_Brief_
From the line that contains "Simulation summary" through the line that contains "We ran rev-vdW-DF2", output every line of the listing below exactly and leave out all the rest.

"""

According to rigid-ion Morse (force field), MgZn6O7 [C2/m, No. 12] (+1.2% uniaxial strain parallel to [010]) has a strain energy per atom of 1.135 meV atom⁻¹ and a uniaxial stress σ (positive in tension) of 3.303 GPa.
At the rigid-ion Morse (force field) level, cuprite Cu2O (+2% uniaxial strain parallel to [111]) shows a strain energy per atom of 0.856 meV atom⁻¹ and a uniaxial stress σ (positive in tension) of 1.041 GPa.
According to MEAM (force field), MnFeNi6 [P4/mmm, No. 123] (biaxially strained by -1.5% in the (110) plane) has a strain energy per atom of 5.319 meV atom⁻¹ and an average in-plane stress (σxx + σyy)/2 (tensile > 0) of -5.112 GPa.
According to PET-OMat-S (machine-learned potential), CdZnS2 [P-4m2, No. 115] (-1% uniaxial strain parallel to [110]) has a strain energy per atom of 0.261 meV atom⁻¹ and a uniaxial stress σ (positive in tension) of -0.378 GPa.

{"formula": "MgLaNO", "sg": "P4/mmm", "xc": "LAK", "enthalpy of formation [eV/atom]": -1.91}
{"formula": "BaVO2H", "sg": "P4/mmm, No. 123", "xc": "hybrid DFT (HSE06)", "enthalpy of formation [eV/atom]": -2.20}
{"formula": "ordered Ni5Sn0.5Si0.5", "sg": "C2/m, No. 12", "xc": "PET-OMat-S (machine-learned potential)", "enthalpy of formation [eV/atom]": -0.16}
{"formula": "MoCo5", "sg": "P-62m, No. 189", "xc": "hybrid DFT (HSE06)", "remark": "doubtful", "enthalpy of formation [eV/atom]": 0.11}
{"formula": "Cd3HgSSe2Te", "sg": "Cm, No. 8", "xc": "DFT (PBEsol)", "enthalpy of formation [eV/atom]": -0.44}
{"formula": "Pd7Zn", "sg": "I4/mmm, No. 139", "xc": "PET-OMAD-S (machine-learned potential)", "enthalpy of formation [eV/atom]": -0.17}
{"formula": "Sn3SiS4Te4", "sg": "P1, No. 1", "xc": "DFT (LDA)", "enthalpy of formation [eV/atom]": -0.22}
{"formula": "Ag5Cu", "sg": "P4/mmm, No. 123", "xc": "PET-OMAD-S (machine-learned potential)", "enthalpy of formation [eV/atom]": 0.04}
{"formula": "La3AgO6", "sg": "P2/m, No. 10", "xc": "hybrid DFT (HSE06)", "remark": "doubtful: it includes the strain energy of another functional's geometry", "enthalpy of formation [eV/atom]": -2.66}
{"formula": "MnBeZn2O4", "sg": "I-42m, No. 121", "xc": "r2SCAN+rVV10", "enthalpy of formation [eV/atom]": -2.03}
{"formula": "LuInSe2", "sg": "R3m, No. 160", "xc": "DFT (PBEsol)", "enthalpy of formation [eV/atom]": -1.21}
{"formula": "In6NbSbTe4", "sg": "C2/m, No. 12", "xc": "DFT (r2SCAN)", "enthalpy of formation [eV/atom]": -0.05}
{"formula": "Fr2NaTl3Cl6", "sg": "Amm2, No. 38", "xc": "DFT (r2SCAN)", "enthalpy of formation [eV/atom]": -1.58}
{"formula": "TaTi3Sb2P2", "sg": "P3m1", "xc": "MS-B86bl", "enthalpy of formation [eV/atom]": -0.79}
{"formula": "V2Pd", "sg": "Fd-3m, No. 227", "xc": "WC", "remark": "doubtful: it includes the strain energy of another functional's geometry", "enthalpy of formation [eV/atom]": -0.09}
{"formula": "HfTiPtS6", "sg": "P3m1, No. 156", "xc": "r2SCAN+rVV10+SOC", "enthalpy of formation [eV/atom]": -1.32}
When Pt substituting for Cu in AuCuGa2O4 (P-6m2) (1 in 4) is calculated with HSE06 hybrid DFT, the calculated largest energy gap near the Fermi level is 0.383 eV, the calculated energy of the lowest unoccupied state relative to the highest occupied state is 0.353 eV, the net spin magnetic moment per cell is 1 Bohr magnetons and the maximum local spin moment is 0.278 Bohr magnetons.

When V_Ti (q = 0) (next to 3 C and 3 O) in rhombohedral C3OTi4 (R-3m) (32-atom host supercell, chemical potentials taken from the elemental phases) is calculated with r2SCAN meta-GGA, the defect formation enthalpy ΔH_f is 3.51 eV.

Calculated properties

Q: What does r2SCAN meta-GGA give for RbTlTiO3 (Cmcm)?
A: The atomic volume is 19.2 Å^3/atom.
DFT results

RS-DDH gives P substituting for S (next to 3 Ba, 1 Ca and 2 Sr) in Ba2SrCaS4 (space group P2/m) (1 in 16) a net spin moment of the cell of 1 μB.
r2SCAN gives hafnium at the scandium position (site 2 of 3) in tetragonal LaSc₃Zn₄ (space group No. 123) (1-in-12 replacement) a density of states within about 0.4 eV of the Fermi level of 0.833 states/eV per atom.
GAM gives tetragonal TiCrCo₂ (space group No. 123) (remark: doubtful) a density of states within about 0.4 eV of the Fermi level of 0.654 states/eV per atom, a spin polarisation near the Fermi level of 44.77 % and a largest spin moment on one atom of 2.434 μB.
HSEsol predicts that silver at the gold position (next to 6 Al and 3 Sc) in hexagonal ScAuAl (space group No. 190) (1-in-12 replacement) (remark: doubtful: the cells may differ in a second way, such as a distortion that only some of them made, so their differences needn't come from the stated change) has a density of states within about 0.4 eV of the Fermi level of 0.205 states/eV per atom.
LDA predicts that germanium at the aluminum position (next to 4 Pt) in tetragonal Pt₂CuAl₃ (space group No. 115) (1-in-12 replacement) (remark: doubtful: it includes the strain energy of another functional's geometry) has a substitution energy of 0.77 eV.
rVV10 gives a neutral selenium-on-sulfur antisite (site 1 of 3) in monoclinic ZrSnS₃Se (space group No. 8) (36-atom supercell) a density of states within about 0.4 eV of the Fermi level of 0.260 states/eV per atom.
HSE06 gives CdAlInO4 (space group Imma) an elastic Debye temperature of 469.8 K.
LDA predicts that Sb substituting for Pb in CaPb4S5 (space group I4/m) (1 in 12) has a substitution energy of 1.48 eV.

CsRbPdS<sub>2</sub> (Imm2), neutral Rb self-interstitial (Rb<sub>i</sub>), 35-site supercell, all Δμ = 0 relative to the elemental phases by SevenNet-0 (machine-learned potential) -> formation energy 1.08 eV
Pt4NiCuAl9 (P1), neutral Al vacancy (site 5 of 9), 45-atom cell, from the pure elements by r2SCAN-L (remark: doubtful: it includes the strain energy of another functional's geometry) -> formation energy 2.17 eV
La<sub>3</sub>SO<sub>3</sub> (R-3), neutral S vacancy defect (Vac<sub>S</sub>), 28-site supercell, all Δμ = 0 relative to the elemental phases by LDA (remark: doubtful: it includes the strain energy of another functional's geometry) -> formation energy 5.26 eV
Ti<sub>4</sub>NiAgAl<sub>6</sub> (Imm2), neutral Ni antisite on the Al site (Ni<sub>Al</sub>) (site 4 of 6), 24-site supercell, all Δμ = 0 relative to the elemental phases by r2SCAN -> formation energy 0.41 eV
Zr<sub>2</sub>PdAu (P4/mmm), neutral Au vacancy defect (Vac<sub>Au</sub>), 32-site supercell, all Δμ = 0 relative to the elemental phases by r2SCAN+SOC (remark: doubtful: it includes the strain energy of another functional's geometry) -> formation energy 2.54 eV
RbLi₂F₃ (I4/mmm), neutral fluorine vacancy (4-fold site), 30-atom supercell, elemental reference states by SevenNet-0 (machine-learned potential) -> formation energy 5.59 eV
Ag<sub>5</sub>Cu<sub>2</sub> (I4/mmm), neutral Ag vacancy defect (Vac<sub>Ag</sub>) (site 3 of 3), supercell of 35 atoms, under silver-rich conditions by r2SCAN -> formation energy 0.84 eV
SrCaAuSi<sub>3</sub> (Fmmm), neutral Ca antisite on the Sr site (Ca<sub>Sr</sub>), 24-site supercell, all Δμ = 0 relative to the elemental phases by HSE06 (remark: doubtful: it includes the strain energy of another functional's geometry) -> formation energy 0.04 eV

Simulation summary

We ran scalar-relativistic ωB97M-V on an isolated system of one neutral tellurium atom and one neutral gold atom (lowest electronic state found, classical scattering, repulsive part of the potential, vs. center-of-mass energy) (remark: not checked against measurements) and found that its transport cross section at 100 eV is 5.78 Å², its transport cross section at 300 eV is 3.87 Å², its transport cross section at 1000 eV is 2.25 Å² and its transport cross section at 3000 eV is 1.26 Å².
We ran rev-vdW-DF2 on r2SCAN+rVV10 geometries on one He atom in amorphous organosilica (SiCOH) with a quarter of its siloxane linkages replaced by Si-CH2-Si (represented by Si32C16O48H32) (at one cell's limiting aperture, a ring window of 7 Si, 1 C and 6 O atoms, centered 2.03 Å from the closest atom of the undeformed glass, nearest contact He–O 2.25 Å) (remark: not checked against measurements; the glass is a bond-switching model) and found that its permeation activation energy E_P (maximum along the most favorable pathway through the glass, measured from the free gas) is 0.43 eV and its diffusion activation energy E_D (maximum along the most favourable pathway through the glass, measured from the most stable site) is 0.48 eV.
We ran ωB97M-V//ωB97X-D3(BJ) on gaseous TiO(OH)⁻ (triplet, anion of: hydroxooxotitanium) (remark: the singlet is spin-contaminated, so the true gap may differ much; a ground state's spin is unsure) and found that its singlet–triplet electronic energy gap (E_S − E_T) is 0.00 eV.
When AlN (wurtzite) ((0001) layer biaxially strained by -2%) is calculated with PBEsol (remark: not checked against measurements), the static dielectric constant in the c-plane, strain-clamped is 7.95 and the κ_33 (static, fixed strain) is 9.41.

With HSE06 hybrid DFT, we obtain for CdHgSeTe3Zn2 (space group Cm) an alloy formation enthalpy from the I-42m parent compounds Zn2CdHgSe4 and Zn2CdHgTe4 of 8.219 meV/atom. With OFR2, we obtain for CdHgSe2Te2Zn2 (space group C2) (remark: doubtful: it includes the strain energy of another functional's geometry) an alloy formation enthalpy from the I-42m parent compounds Zn2CdHgSe4 and Zn2CdHgTe4 of 6.924 meV/atom.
Y3MgPd3 in Cmcm by DFT-r2SCAN => mean Bader effective charge Q_B of Y 1.61 e, mean Bader effective charge Q_B of Mg 1.35 e, mean Bader effective charge Q_B of Pd -2.06 e
Ag₂Mg₂F₇ in Fd3̄m, no. 227 by DFT-r2SCAN => mean Bader effective charge Q_B of Ag 1.09 e, mean Bader effective charge Q_B of Mg 1.79 e, mean Bader effective charge Q_B of F -0.82 e
Sr₅Rh₃ in P6₃/mcm, no. 193 by DFT-r2SCAN => mean Bader effective charge Q_B of Sr 1.16 e, mean Bader effective charge Q_B of Rh -1.94 e
InTi₃S₆ in P3̄m1, no. 164 by r²SCAN+rVV10 => mean Bader effective charge Q_B of In 0.46 e, mean Bader effective charge Q_B of Ti 1.83 e, mean Bader effective charge Q_B of S -0.99 e
NdPdScTe₃ in P2₁/m, no. 11 by r²SCAN+rVV10 => mean Bader effective charge Q_B of Nd 1.68 e, mean Bader effective charge Q_B of Pd -0.42 e, mean Bader effective charge Q_B of Sc 1.65 e, mean Bader effective charge Q_B of Te -0.97 e
Ba2AuGe3 in Fmmm by DFT-r2SCAN => mean Bader effective charge Q_B of Ba 1.29 e, mean Bader effective charge Q_B of Au -0.90 e, mean Bader effective charge Q_B of Ge -0.56 e
MgNbRu₂ in Fm3̄m, no. 225 by DFT-r2SCAN => mean Bader effective charge Q_B of Mg 1.59 e, mean Bader effective charge Q_B of Nb 1.16 e, mean Bader effective charge Q_B of Ru -1.37 e
HfCu₂Zn₂ in Pmmn, no. 59 by DFT-r2SCAN => mean Bader effective charge Q_B of Hf 1.39 e, mean Bader effective charge Q_B of Cu -0.49 e, mean Bader effective charge Q_B of Zn -0.21 e
K₅ClF₄ in R3̄m, no. 166 by DFT-r2SCAN => mean Bader effective charge Q_B of K 0.87 e, mean Bader effective charge Q_B of Cl -0.83 e, mean Bader effective charge Q_B of F -0.87 e
LaRhAl₂ in Cmcm, no. 63 by DFT-r2SCAN => mean Bader effective charge Q_B of La 1.36 e, mean Bader effective charge Q_B of Rh -3.34 e, mean Bader effective charge Q_B of Al 0.99 e
Y₂TaPt₉ in P4/mmm, no. 123 by DFT-r2SCAN => mean Bader effective charge Q_B of Y 1.80 e, mean Bader effective charge Q_B of Ta 1.88 e, mean Bader effective charge Q_B of Pt -0.61 e
VNi₄Zn₃ in P4/mmm, no. 123 by DFT-r2SCAN => mean Bader effective charge Q_B of V 0.89 e, mean Bader effective charge Q_B of Ni -0.38 e, mean Bader effective charge Q_B of Zn 0.21 e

Calculated properties

| crystal | symmetry | case | functional | lowest optical phonon at the zone centre (negative if imaginary) [cm⁻¹] | mean electronic relative permittivity | long-wavelength refractive index (mean over directions) |
|---|---|---|---|---|---|---|
| wolframite-type scandium orthotantalate | P2/c | -1% uniaxial deformation along [010] | r2SCAN meta-GGA | 116.0 | 4.670 | 2.161 |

* Mn3GeO5 (P-31m): r2SCAN+U magnetization M 0.00 μB/atom
* SOF2 (P212121): r2SCAN+D4 magnetization M 0.00 μB/atom
* sodium auride (Fm3̄m): DFT-PBE E_f -0.14 eV atom⁻¹
* Ti₃CrFe₄ (Im3̄m): DFT-PBEsol maximum magnetic moment on an individual atom 1.37 μB, saturation magnetisation μ_0M_s 0.23 T, magnitude of the spin polarization at the Fermi level 83 %, energy advantage of parallel spin alignment over the best alternative arrangement 39 meV per magnetic atom
* defect chalcopyrite HgAl₂S₄: HSEsol calculated band-gap energy 3.22 eV
* Cs₂TiAl₂As₄ (P4₂/mcm): r2SCAN+rVV10 calculated density 4.29 g cm⁻³, ΔE vs. competing phases 12 meV per atom, cohesive energy (E_coh) 3.69 eV atom⁻¹
* VO(AsO4) (P4/n), element: Li: DFT-r2SCAN average Li insertion potential 3.36 V, theoretical specific capacity for lithium insertion 126 mAh/g
* SrPdCd₂ (Cmcm): DFT-r2SCAN cell volume per atom 24.1 Å³/atom
* VReCl₆ (P3̄1m): DFT-HSE06 Eg (HSE06) 1.30 eV
* CeFe₄Pd₁₁ (C2/m): DFT-r2SCAN (remark: the magnetic order is undecided) maximum magnetic moment on an individual atom 3.58 μB, saturation magnetisation μ_0M_s 0.78 T, magnitude of the spin polarization at the Fermi level 52 %, energy advantage of parallel spin alignment over the best alternative arrangement 0.0 meV per magnetic atom
* Li₄LaAl₈ (I4/mmm): DFT-PBE calculated density 2.65 g cm⁻³, ΔE vs. competing phases 28 meV per atom, cohesive energy (E_coh) 3.16 eV atom⁻¹, DOS at the Fermi level 0.47 per eV per atom
* Hg₂AsF₆ (P2₁/c): DFT-r2SCAN calculated density 6.36 g cm⁻³, ΔE vs. competing phases -2 meV per atom, cohesive energy (E_coh) 2.91 eV atom⁻¹
* KLiTe (P6₃/mmc): DD-RSH-CAM with spin-orbit coupling calculated DD-RSH-CAM minimum direct gap minus fundamental gap 0.00 eV
* Zr₂WRe₃ (P6₃/mmc): DFT-PBE calculated density 14.32 g cm⁻³, ΔE vs. competing phases 1 meV per atom, cohesive energy (E_coh) 7.69 eV atom⁻¹, DOS at the Fermi level 0.98 per eV per atom
* K5Ni2F12 (R-3m): r2SCAN+U cell volume per atom 15.7 Å³/atom
* ScAl3N4 (Pm): DFT-HSE06 calculated minimum direct band gap 5.07 eV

"""

_Answer section_
Simulation summary

We ran scalar-relativistic ωB97M-V on an isolated system of one neutral tellurium atom and one neutral gold atom (lowest electronic state found, classical scattering, repulsive part of the potential, vs. center-of-mass energy) (remark: not checked against measurements) and found that its transport cross section at 100 eV is 5.78 Å², its transport cross section at 300 eV is 3.87 Å², its transport cross section at 1000 eV is 2.25 Å² and its transport cross section at 3000 eV is 1.26 Å².
We ran rev-vdW-DF2 on r2SCAN+rVV10 geometries on one He atom in amorphous organosilica (SiCOH) with a quarter of its siloxane linkages replaced by Si-CH2-Si (represented by Si32C16O48H32) (at one cell's limiting aperture, a ring window of 7 Si, 1 C and 6 O atoms, centered 2.03 Å from the closest atom of the undeformed glass, nearest contact He–O 2.25 Å) (remark: not checked against measurements; the glass is a bond-switching model) and found that its permeation activation energy E_P (maximum along the most favorable pathway through the glass, measured from the free gas) is 0.43 eV and its diffusion activation energy E_D (maximum along the most favourable pathway through the glass, measured from the most stable site) is 0.48 eV.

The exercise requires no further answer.